▶ [The task] Only the lines below, from the one with "Na2Si3O7: -2.94, 42.6" through the one with "NiPO4: -1.90, 54", are to be written out, exactly.

Input data: Begin

Estimates, from a fitted model

For each compound: ML-estimated formation enthalpy [eV/atom]; ML-estimated shear modulus G [GPa]
cubic HfZn2.14Al0.86 [Pm-3m]: -0.40, 69
Pr6O: -0.88, 22.7
Y2Se3: -2.14, 25.8
FeMn0.16Sr0.24Co1.4O4: -1.66, 83
SnNi2: -0.23, 49.5
MoGe: -0.20, 107
Eu(BH4)2: -0.37, 15.4
Pd7Ti: -0.33, 63
Na2Si3O7: -2.94, 42.6
Cu2SbHS5: -0.23, 17.9
SiH4: 0.03, 3.09
TbSe1.665S0.185: -1.90, 37.8
Rb2KYCl6: -2.45, 8.7
Cd2C3: 0.50, 39.8
AlCl4Zr: -1.76, 10.0
Nb3In2: -0.10, 66
K2Zr6O13: -3.54, 67
Ni(YH4)2: -0.47, 49.2
Ce3GdZr3O12: -3.86, 78
Mg3NbN3: -1.07, 98
H0.4Mn1.6O3: -1.86, 65
FeSi2S2: -0.50, 75
TiF: -2.10, 44.1
NiPO4: -1.90, 54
Within ML-r²SCAN, cubic AsC4Co3 (Pm-3m, No. 221) is found to have a mean linear thermal expansion at 300 K of 9.4 ppm/K.
The (10-10) facet of hexagonal Fe6Ga45Hf4 (P-62m, No. 189) was studied in ML-r²SCAN, where its work function equals 4.32 eV.
Si0.8N0.2O1.9 on top of GaN was studied in ML-r2SCAN with hybrid band edges (remark: a learned potential made the glass; this method failed a lab check), where its electron barrier equals 3.73 eV.
Cmc21 MoP2(010) on a R-3c AlF3(01-12) substrate was studied in ML-r2SCAN+rVV10 with HSE06 band edges (remark: this method failed a lab check), where its electron barrier equals 3.16 eV.
Within ML-r²SCAN, tetragonal Ga5NiZr (P4/mmm, No. 123) is found to have a shear modulus of 43.3 GPa.
Within ML-r2SCAN with HSE06's shift, amorphous Zr60Fe40 oxide (remark: a learned potential made the glass; this method failed a lab check) is found to have a predicted Tauc gap of 4.27 eV.
Within ML-HSE, N_O in rhombohedral IrO6Y3 (R-3, No. 148) (remark: further charges may be stable) is found to have a transition level above valence band (0/-1) of 0.87 eV.
Within ML-r2SCAN with HSE06 band edges, GaP(001) covered by Zr2Si (remark: this method failed a lab check) is found to have an electron barrier of 1.05 eV.
Within ML-r²SCAN, AlGaAs2(001) covered by ZrB2 is found to have an interface energy of 1.58 J/m².
Mo(110) on MgTiO3(0001) (ilmenite structure) was studied in ML-r2SCAN+rVV10 with HSE06 band edges, where its electron barrier equals 0.64 eV.
Within ML-r2SCAN+rVV10, amorphous Ge–Te–S (25 at.% Ge, 52 at.% Te and 23 at.% S) (remark: a learned potential made the glass) is found to have a formation energy of -0.04 eV/atom.
Within ML-r2SCAN+rVV10 with HSE06 band edges, monolayer Bi2Te3/As(0001) (remark: this method failed a lab check) is found to have an electron barrier of -0.57 eV.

Formula; Symmetry; System; Functional; Remark; Result
LaYS₂(CN₂); P3m1, no. 156; -; ML-r²SCAN; -; incompressibility 70 GPa
Cmcm La3TaO7(110) on Fd-3m Ge(100), fit 2; -; -; ML-r²SCAN+rVV10 with HSE06 band edges; -; ΔE_v (La₃TaO₇ relative to Ge) -3.05 eV
YNbO₄; I4₁/a, no. 88; v_O defect, in the growth regime where the defect forms most readily; ML-r²SCAN with HSE06 band edges; further charges may be stable; formation energy ΔE_f with the Fermi level at the center of the bandgap -0.01 eV
Hf₃Ru₅(100); Pbam, no. 55; -; ML-r²SCAN; -; electron work function 3.91 eV
Ni₄Ir₂Pt₃; C2/m, no. 12; -; ML-r²SCAN; -; shear modulus μ 108 GPa
Dion–Jacobson phase CsSr₂Nb₃O₁₀; -; -; ML-r²SCAN; -; electronic contribution to the dielectric constant from r2SCAN 4.33
Mn₄F₁₃(011̄8); R3̄m, no. 166; from the bulk band edges; ML-HSE06; -; ionisation energy 9.49 eV
amorphous SiO₂/HfO₂ with a mixed-oxide dipole layer (75% Sr, 25% Al); -; -; ML-r²SCAN; "a learned potential made the glass; this method failed a lab check; the HfO2 is largely crystalline"; threshold voltage shift -0.889 V
IrPd₃(010); Pnma, no. 62; -; ML-r²SCAN; -; E_ads(F) from r2SCAN 0.07 eV
Ca₂AsH; P4/nmm, no. 129; 300 K; ML-r²SCAN; -; lattice thermal conductivity κ_l in the absence of isotopic disorder 6.2 W m-1 K-1
AgZnAlTe₃; I4̄2d, no. 122; -; ML-r²SCAN; -; heat of formation -0.46 eV atom⁻¹
Pt alloyed with O (T = 650 K); -; -; ML-r²SCAN; -; ΔG_seg (bulk → GB) -0.50 eV
MgTe₂; Pa3̄, no. 205; -; ML-HSEsol; -; static dielectric constant 11.8
amorphous Ge35B54Co11; -; -; ML-r²SCAN; a learned potential made the glass; density 5.44 g/cm3
Sr2LaAl4Ge5; C2/m; -; ML-r²SCAN; -; free-carrier plasma frequency 3.18 eV
tin (100)/ilmenite-structured zinc metatitanate (0001) interface; -; -; ML-r²SCAN+rVV10 with HSE06 band edges; -; barrier height Φ_Bn 1.79 eV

Input data: End

▶ [Written reply]
Na2Si3O7: -2.94, 42.6
Cu2SbHS5: -0.23, 17.9
SiH4: 0.03, 3.09
TbSe1.665S0.185: -1.90, 37.8
Rb2KYCl6: -2.45, 8.7
Cd2C3: 0.50, 39.8
AlCl4Zr: -1.76, 10.0
Nb3In2: -0.10, 66
K2Zr6O13: -3.54, 67
Ni(YH4)2: -0.47, 49.2
Ce3GdZr3O12: -3.86, 78
Mg3NbN3: -1.07, 98
H0.4Mn1.6O3: -1.86, 65
FeSi2S2: -0.50, 75
TiF: -2.10, 44.1
NiPO4: -1.90, 54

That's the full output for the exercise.